**What to do**: Your answer should be only the lines below from the one with "product -0.37 eV |" to the one with "E_des(product) 1.16 eV |", repeated exactly, ends included.

Data shown START

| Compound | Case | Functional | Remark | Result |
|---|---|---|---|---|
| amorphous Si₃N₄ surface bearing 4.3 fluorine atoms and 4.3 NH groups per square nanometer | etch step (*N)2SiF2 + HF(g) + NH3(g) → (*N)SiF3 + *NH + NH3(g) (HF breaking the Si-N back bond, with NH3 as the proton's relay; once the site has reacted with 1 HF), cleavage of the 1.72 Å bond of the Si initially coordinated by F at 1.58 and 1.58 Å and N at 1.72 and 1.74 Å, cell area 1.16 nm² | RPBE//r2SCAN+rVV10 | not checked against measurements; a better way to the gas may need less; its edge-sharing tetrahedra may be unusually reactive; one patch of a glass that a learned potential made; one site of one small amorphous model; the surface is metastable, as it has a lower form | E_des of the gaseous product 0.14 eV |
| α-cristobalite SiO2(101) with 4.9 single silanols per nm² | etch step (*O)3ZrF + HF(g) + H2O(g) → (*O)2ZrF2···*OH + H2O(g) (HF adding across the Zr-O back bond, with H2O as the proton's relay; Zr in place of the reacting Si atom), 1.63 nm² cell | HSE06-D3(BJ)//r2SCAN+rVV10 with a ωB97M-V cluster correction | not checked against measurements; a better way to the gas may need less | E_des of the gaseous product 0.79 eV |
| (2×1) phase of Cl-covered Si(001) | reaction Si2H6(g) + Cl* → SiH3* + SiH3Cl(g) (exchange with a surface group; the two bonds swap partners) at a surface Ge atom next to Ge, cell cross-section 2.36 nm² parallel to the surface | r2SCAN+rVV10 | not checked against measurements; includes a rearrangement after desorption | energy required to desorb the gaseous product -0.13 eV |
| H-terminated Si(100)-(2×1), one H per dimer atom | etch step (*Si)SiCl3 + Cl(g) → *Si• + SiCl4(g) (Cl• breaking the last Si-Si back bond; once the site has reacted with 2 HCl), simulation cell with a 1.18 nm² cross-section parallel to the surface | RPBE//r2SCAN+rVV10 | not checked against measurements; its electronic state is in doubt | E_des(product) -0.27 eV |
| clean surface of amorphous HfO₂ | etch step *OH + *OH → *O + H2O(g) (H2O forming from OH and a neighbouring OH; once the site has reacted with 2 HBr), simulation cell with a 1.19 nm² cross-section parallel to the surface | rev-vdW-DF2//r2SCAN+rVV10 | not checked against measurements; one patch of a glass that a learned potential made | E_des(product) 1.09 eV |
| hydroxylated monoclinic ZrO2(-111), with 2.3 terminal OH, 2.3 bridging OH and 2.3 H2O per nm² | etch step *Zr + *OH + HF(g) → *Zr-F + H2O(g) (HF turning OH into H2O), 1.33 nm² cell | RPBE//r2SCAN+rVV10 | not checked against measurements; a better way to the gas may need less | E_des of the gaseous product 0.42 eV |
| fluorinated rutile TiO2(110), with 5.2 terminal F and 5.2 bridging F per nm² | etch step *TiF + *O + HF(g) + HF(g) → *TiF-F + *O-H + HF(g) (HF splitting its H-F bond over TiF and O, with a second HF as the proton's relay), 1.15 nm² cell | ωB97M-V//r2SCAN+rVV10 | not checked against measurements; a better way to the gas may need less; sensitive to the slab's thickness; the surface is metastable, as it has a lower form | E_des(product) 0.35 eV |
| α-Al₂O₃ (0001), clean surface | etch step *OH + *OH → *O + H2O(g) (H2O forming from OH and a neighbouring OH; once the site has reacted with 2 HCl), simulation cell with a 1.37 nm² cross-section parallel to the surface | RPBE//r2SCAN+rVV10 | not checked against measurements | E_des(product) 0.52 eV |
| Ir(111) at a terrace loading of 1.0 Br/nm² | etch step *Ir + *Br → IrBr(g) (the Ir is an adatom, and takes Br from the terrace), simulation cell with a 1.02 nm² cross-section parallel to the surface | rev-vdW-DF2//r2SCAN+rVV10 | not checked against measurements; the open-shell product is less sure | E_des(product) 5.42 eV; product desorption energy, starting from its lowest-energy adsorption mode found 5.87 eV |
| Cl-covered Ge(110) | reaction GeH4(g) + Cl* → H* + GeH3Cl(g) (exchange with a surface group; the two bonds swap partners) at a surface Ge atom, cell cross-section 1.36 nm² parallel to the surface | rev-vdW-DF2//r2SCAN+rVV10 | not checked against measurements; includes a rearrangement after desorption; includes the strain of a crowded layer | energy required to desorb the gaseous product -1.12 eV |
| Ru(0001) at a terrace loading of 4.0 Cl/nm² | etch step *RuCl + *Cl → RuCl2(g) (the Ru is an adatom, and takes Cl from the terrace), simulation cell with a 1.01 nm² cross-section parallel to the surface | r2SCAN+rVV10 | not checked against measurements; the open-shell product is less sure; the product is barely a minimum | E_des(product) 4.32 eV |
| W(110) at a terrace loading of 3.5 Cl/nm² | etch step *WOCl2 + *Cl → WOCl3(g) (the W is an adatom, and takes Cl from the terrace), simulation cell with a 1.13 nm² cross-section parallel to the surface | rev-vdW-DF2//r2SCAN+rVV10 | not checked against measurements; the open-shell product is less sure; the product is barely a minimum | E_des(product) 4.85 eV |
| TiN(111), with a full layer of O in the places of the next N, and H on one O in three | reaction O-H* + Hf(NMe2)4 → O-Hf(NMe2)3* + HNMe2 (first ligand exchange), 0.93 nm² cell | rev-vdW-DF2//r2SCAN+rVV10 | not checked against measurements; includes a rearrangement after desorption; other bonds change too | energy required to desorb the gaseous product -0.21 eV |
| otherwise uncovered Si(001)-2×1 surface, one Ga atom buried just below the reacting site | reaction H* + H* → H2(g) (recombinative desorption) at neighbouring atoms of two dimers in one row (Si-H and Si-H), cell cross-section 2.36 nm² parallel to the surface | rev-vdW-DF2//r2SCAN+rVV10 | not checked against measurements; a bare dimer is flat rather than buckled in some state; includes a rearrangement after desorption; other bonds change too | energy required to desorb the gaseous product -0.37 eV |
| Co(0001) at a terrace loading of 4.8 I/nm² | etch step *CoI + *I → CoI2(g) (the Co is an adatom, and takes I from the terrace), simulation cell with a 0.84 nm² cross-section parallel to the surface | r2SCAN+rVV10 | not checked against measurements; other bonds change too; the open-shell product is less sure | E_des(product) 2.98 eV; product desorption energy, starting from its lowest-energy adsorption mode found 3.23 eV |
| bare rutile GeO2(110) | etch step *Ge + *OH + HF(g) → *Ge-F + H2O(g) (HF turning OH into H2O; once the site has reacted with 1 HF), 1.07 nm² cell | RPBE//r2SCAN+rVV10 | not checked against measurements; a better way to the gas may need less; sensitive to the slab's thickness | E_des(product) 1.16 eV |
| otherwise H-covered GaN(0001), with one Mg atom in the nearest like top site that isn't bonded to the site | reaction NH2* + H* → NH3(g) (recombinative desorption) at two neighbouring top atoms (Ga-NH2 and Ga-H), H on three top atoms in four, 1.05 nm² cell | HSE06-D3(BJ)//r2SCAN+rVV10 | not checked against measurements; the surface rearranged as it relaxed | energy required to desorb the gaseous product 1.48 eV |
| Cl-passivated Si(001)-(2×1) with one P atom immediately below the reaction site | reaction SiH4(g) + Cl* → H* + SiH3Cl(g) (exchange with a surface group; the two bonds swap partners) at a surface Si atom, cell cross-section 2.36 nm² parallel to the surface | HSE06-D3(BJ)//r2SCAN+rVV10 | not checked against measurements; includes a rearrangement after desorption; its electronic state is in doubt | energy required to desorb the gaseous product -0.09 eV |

Data shown END

**Result below**:
| otherwise uncovered Si(001)-2×1 surface, one Ga atom buried just below the reacting site | reaction H* + H* → H2(g) (recombinative desorption) at neighbouring atoms of two dimers in one row (Si-H and Si-H), cell cross-section 2.36 nm² parallel to the surface | rev-vdW-DF2//r2SCAN+rVV10 | not checked against measurements; a bare dimer is flat rather than buckled in some state; includes a rearrangement after desorption; other bonds change too | energy required to desorb the gaseous product -0.37 eV |
| Co(0001) at a terrace loading of 4.8 I/nm² | etch step *CoI + *I → CoI2(g) (the Co is an adatom, and takes I from the terrace), simulation cell with a 0.84 nm² cross-section parallel to the surface | r2SCAN+rVV10 | not checked against measurements; other bonds change too; the open-shell product is less sure | E_des(product) 2.98 eV; product desorption energy, starting from its lowest-energy adsorption mode found 3.23 eV |
| bare rutile GeO2(110) | etch step *Ge + *OH + HF(g) → *Ge-F + H2O(g) (HF turning OH into H2O; once the site has reacted with 1 HF), 1.07 nm² cell | RPBE//r2SCAN+rVV10 | not checked against measurements; a better way to the gas may need less; sensitive to the slab's thickness | E_des(product) 1.16 eV |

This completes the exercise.